◆ Problem requirements ◆
What is needed is an exact copy of the line with "[ML-r2SCAN+rVV10] F-43m BeS(110)" and all lines that follow it in the entries below, the last line included.

= = = = =

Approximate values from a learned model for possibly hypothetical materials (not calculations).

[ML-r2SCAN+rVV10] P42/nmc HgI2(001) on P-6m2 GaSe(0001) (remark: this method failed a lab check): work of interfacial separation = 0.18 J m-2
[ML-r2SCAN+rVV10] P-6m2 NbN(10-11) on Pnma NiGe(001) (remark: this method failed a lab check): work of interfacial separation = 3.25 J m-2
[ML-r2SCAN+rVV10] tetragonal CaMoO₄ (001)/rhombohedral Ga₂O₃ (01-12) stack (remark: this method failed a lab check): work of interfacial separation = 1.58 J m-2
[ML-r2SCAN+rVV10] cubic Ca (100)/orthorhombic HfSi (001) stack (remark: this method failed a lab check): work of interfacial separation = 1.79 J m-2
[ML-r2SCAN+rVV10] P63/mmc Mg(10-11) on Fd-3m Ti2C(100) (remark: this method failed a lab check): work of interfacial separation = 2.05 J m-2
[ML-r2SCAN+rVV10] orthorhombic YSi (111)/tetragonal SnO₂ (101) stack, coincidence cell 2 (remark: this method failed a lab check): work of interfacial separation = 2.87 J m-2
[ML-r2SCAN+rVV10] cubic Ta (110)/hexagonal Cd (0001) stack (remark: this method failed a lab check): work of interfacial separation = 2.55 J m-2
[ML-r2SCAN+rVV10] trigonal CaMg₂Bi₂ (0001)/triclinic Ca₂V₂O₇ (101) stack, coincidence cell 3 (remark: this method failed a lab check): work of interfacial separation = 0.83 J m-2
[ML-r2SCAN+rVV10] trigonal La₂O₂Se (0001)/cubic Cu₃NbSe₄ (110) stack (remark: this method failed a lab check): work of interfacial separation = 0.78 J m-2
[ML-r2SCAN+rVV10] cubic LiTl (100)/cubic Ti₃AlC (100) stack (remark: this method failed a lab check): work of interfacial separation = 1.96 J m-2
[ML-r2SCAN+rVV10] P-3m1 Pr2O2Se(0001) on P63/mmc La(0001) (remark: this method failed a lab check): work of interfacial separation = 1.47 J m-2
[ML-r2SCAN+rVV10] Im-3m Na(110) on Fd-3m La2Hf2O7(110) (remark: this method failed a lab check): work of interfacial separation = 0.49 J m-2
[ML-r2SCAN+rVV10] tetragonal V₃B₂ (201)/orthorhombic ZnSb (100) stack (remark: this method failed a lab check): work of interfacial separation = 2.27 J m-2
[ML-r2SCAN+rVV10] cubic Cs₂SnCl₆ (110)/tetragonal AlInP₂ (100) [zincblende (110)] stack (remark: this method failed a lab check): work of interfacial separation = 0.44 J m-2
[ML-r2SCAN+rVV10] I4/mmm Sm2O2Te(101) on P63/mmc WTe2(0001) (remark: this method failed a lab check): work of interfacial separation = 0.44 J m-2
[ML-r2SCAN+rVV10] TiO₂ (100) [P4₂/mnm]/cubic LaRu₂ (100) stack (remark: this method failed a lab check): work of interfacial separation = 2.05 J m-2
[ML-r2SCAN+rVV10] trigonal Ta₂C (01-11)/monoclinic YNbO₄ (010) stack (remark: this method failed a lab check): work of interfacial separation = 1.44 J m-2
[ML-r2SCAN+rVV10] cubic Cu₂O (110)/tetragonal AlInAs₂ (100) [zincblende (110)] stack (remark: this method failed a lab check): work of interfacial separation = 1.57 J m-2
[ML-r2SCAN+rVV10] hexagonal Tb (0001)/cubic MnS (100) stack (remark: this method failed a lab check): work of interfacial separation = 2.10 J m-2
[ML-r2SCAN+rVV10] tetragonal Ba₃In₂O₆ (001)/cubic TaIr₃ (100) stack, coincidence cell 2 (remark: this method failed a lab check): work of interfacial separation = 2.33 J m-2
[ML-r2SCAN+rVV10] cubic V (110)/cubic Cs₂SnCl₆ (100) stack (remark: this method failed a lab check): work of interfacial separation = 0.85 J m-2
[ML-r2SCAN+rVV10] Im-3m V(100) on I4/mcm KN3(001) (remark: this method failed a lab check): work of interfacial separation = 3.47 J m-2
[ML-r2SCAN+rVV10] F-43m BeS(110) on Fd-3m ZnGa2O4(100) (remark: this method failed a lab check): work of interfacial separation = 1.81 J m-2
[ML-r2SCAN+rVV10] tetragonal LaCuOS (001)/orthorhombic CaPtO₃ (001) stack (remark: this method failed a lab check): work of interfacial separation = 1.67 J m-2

= = = = =

◆ Reply ◆
[ML-r2SCAN+rVV10] F-43m BeS(110) on Fd-3m ZnGa2O4(100) (remark: this method failed a lab check): work of interfacial separation = 1.81 J m-2
[ML-r2SCAN+rVV10] tetragonal LaCuOS (001)/orthorhombic CaPtO₃ (001) stack (remark: this method failed a lab check): work of interfacial separation = 1.67 J m-2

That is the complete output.